▸ Directions: Your answer should be the entries, repeated exactly.

━━━

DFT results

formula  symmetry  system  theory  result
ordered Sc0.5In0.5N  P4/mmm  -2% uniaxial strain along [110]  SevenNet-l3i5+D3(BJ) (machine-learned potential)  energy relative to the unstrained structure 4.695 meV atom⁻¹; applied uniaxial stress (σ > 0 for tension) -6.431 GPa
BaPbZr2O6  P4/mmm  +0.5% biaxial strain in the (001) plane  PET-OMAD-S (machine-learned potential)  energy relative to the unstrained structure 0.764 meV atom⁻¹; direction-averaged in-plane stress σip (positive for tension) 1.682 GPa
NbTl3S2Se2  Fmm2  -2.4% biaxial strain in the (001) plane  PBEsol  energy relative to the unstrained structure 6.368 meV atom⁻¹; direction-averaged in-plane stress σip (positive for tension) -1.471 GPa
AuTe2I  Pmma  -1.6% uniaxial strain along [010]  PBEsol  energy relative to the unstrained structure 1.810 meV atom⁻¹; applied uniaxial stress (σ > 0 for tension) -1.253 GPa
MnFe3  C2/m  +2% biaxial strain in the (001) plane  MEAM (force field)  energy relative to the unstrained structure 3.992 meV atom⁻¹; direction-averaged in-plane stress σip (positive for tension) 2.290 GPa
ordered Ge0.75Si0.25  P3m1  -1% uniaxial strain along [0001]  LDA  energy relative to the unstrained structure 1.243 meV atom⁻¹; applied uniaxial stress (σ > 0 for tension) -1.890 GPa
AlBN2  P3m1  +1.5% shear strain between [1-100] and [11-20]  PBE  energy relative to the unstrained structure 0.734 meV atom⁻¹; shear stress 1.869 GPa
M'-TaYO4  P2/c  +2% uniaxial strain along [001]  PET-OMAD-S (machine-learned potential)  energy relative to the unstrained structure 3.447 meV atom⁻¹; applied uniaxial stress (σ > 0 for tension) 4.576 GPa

━━━

▸ Task output:
DFT results

formula  symmetry  system  theory  result
ordered Sc0.5In0.5N  P4/mmm  -2% uniaxial strain along [110]  SevenNet-l3i5+D3(BJ) (machine-learned potential)  energy relative to the unstrained structure 4.695 meV atom⁻¹; applied uniaxial stress (σ > 0 for tension) -6.431 GPa
BaPbZr2O6  P4/mmm  +0.5% biaxial strain in the (001) plane  PET-OMAD-S (machine-learned potential)  energy relative to the unstrained structure 0.764 meV atom⁻¹; direction-averaged in-plane stress σip (positive for tension) 1.682 GPa
NbTl3S2Se2  Fmm2  -2.4% biaxial strain in the (001) plane  PBEsol  energy relative to the unstrained structure 6.368 meV atom⁻¹; direction-averaged in-plane stress σip (positive for tension) -1.471 GPa
AuTe2I  Pmma  -1.6% uniaxial strain along [010]  PBEsol  energy relative to the unstrained structure 1.810 meV atom⁻¹; applied uniaxial stress (σ > 0 for tension) -1.253 GPa
MnFe3  C2/m  +2% biaxial strain in the (001) plane  MEAM (force field)  energy relative to the unstrained structure 3.992 meV atom⁻¹; direction-averaged in-plane stress σip (positive for tension) 2.290 GPa
ordered Ge0.75Si0.25  P3m1  -1% uniaxial strain along [0001]  LDA  energy relative to the unstrained structure 1.243 meV atom⁻¹; applied uniaxial stress (σ > 0 for tension) -1.890 GPa
AlBN2  P3m1  +1.5% shear strain between [1-100] and [11-20]  PBE  energy relative to the unstrained structure 0.734 meV atom⁻¹; shear stress 1.869 GPa
M'-TaYO4  P2/c  +2% uniaxial strain along [001]  PET-OMAD-S (machine-learned potential)  energy relative to the unstrained structure 3.447 meV atom⁻¹; applied uniaxial stress (σ > 0 for tension) 4.576 GPa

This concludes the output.